**Work order**
For the word "bond", give the number of lines in these entries that contain it, with nothing else.

(Stored items)
========

Calculated properties

La-Cu-Ga compound LaCu2Ga3 (P6/mmm), Pb_Ga, 1 in 18 by DFT-PBEsol => density of states within about 0.4 eV of the Fermi level 0.340 states/eV per atom
Hf4Bi3Sb5 (Fmm2) by OFR2 (remark: doubtful) => density of states within about 0.4 eV of the Fermi level 0.348 states/eV per atom
Nb2RuB2 (P4/mnc), C substituting for B, 1 in 16 by r2SCAN+SOC => density of states within about 0.4 eV of the Fermi level 0.537 states/eV per atom
Pt-Ag-Ga compound PtAgGa2 (Pmc21) by optB86b-vdW (remark: doubtful) => density of states within about 0.4 eV of the Fermi level 0.265 states/eV per atom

First-principles data

Crystal	Symmetry	Case	Functional	Remark	WF [eV]	lab value
Li2RhPtGa4	R-3m	(10-10) surface, 3.8 Å film	r2SCAN	-	3.8	-
titanium oxide (Ti2O)	-	(10-10) film, ~10 Å thick	PW91	-	3.6	-
cobalt nickel germanide (CoNiGe2)	Pmn21	(100) facet, t_film = 6.8 Å	PBE	-	4.5	-
rock salt YSb(001) slab	-	t_film = 12.4 Å	revPBE	-	4.0	-
PtNiGe2	Pmn21	(100) surface, 5.4 Å film	r2SCAN	-	4.7	-
gold copper antimonide (AuCuSb2)	-	(10-10) film, ~11 Å thick	PBE+D3	-	4.3	-
4H-Ag	P63/mmc	(0001) surface, 7.0 Å film	PBEsol	doubtful	4.6	Ag (Fm-3m): work function 4.31 eV (zero-temperature intercept of linear fit in T)
ordered NbAs0.5P0.5(010) slab	Imm2	t_film = 6.8 Å	PBEsol	-	4.7	-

Simulation summary

## gas-phase ion-pair formation e⁻ + Cu(NMe2)2 → Cu(NMe2)⁺ + NMe2⁻ + e⁻
ωB97M-V//ωB97X-D3(BJ) results
remark: not checked against measurements; a structure keeps a stray imaginary mode
thermochemical threshold energy at 0 K: 8.66 eV

## Ge–F bond cleavage in Ge(OH)3-F by OH⁻ in aqueous solution, 3 further explicit waters, etchant at 1 mol/L, associative path
B3LYP-D4/C-PCM results
remark: this method missed its lab check
Gibbs energy rise at 25 °C (between the two points that set ωB97M-V's barrier): 33.1 kJ/mol

## atomic F adsorbed on fluorinated monoclinic HfO2(-111), with 18.3 F per nm², coverage 0.76 per nm²
rev-vdW-DF2//r2SCAN+rVV10 results
remark: not checked against measurements; the surface is metastable, as it has a lower form; a bond of the surface opens
adsorption energy (negative if bound): -2.39 eV
adsorption energy (against half a free F2 molecule): -1.21 eV

## bare W(110), reaction Ru(EtCp)2 → Ru(EtCp)* + EtCp* (Ru(EtCp)2 = bis(ethylcyclopentadienyl)ruthenium) at a full inhibitor layer of pyridine (bound by pyridine → C5H4N* + ½ H2; 4.7 per nm²), less one molecule per cell,, 1.48 nm² cell, gas at 10 Pa
transition-state theory on rev-vdW-DF2//r2SCAN+rVV10 results
remark: not checked against measurements; a spectator ligand has slipped on or left its metal; from a constrained structure, not a true saddle; the inhibitors move aside, over an unknown barrier; the true top may be higher; with estimated vibrations
log10 of the rate constant of the reaction from the adsorbed state in s⁻¹ (250 °C): -12.9

## surface reaction iPr-amd(ads) + H2O2(ads) → HiPr-amd(ads) + OOH(ads) on Cu(111), HiPr-amd: N,N'-diisopropylacetamidine, iPr-amd: N,N'-diisopropylacetamidinate
harmonic transition-state theory on rev-vdW-DF2 results
remark: this method missed its lab check on barriers
log10 of the forward rate constant in s⁻¹ (200 °C, per site at unit coverages): 10.9
log10 of the forward rate constant in s⁻¹ (300 °C, per site at unit coverages): 10.8
log10 of the forward rate constant in s⁻¹ (400 °C, per site at unit coverages): 10.8
log10 of the backward rate constant in s⁻¹ (300 °C, per site at unit coverages): 9.5

## F at the Σ3 STGB (boundary plane (111), tilt axis [1-10]) in bcc Mo, interstitial, 5.82 solute atoms per nm²
r2SCAN + Landauer transport results
remark: this method missed its lab check on pure metals' clean boundaries; may not be converged
specific resistance added to the clean boundary's: 0.197 fΩ m²
specific resistance: 0.982 fΩ m²
mean electron reflection probability: 54.3 %
Landauer conductance per area: 0.5530 ×10¹⁵ S/m²

## alpha-quartz SiO2 [P3221], defect pair of a germanium-on-silicon substitution and a native oxygen interstitial, charge +2, spin 1, about C1 symmetry, nucleus: Si with 4 O at 1.55 to 1.93 Å, 2.77 Å from the atom with the most spin
HSE06 results
remark: the isotropic part lacks core polarization
principal ²⁹Si hyperfine value (smallest in size): -5.43 MHz
principal ²⁹Si hyperfine value (middle in size): -5.62 MHz
principal ²⁹Si hyperfine value (largest in size): -13.4 MHz

## Si(111):H with one H on every top-layer Si atom, plus 5.2 adsorbed H per nm², reaction H(g) → H(surface), 1.15 nm² cell
HSE06//r2SCAN+rVV10 results
remark: r2SCAN+rVV10 missed its lab check on metals; a rebuilt layer, which a real surface needn't reach
mean reaction energy (from zero up to this coverage): -2.16 eV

========

**Solution below**
2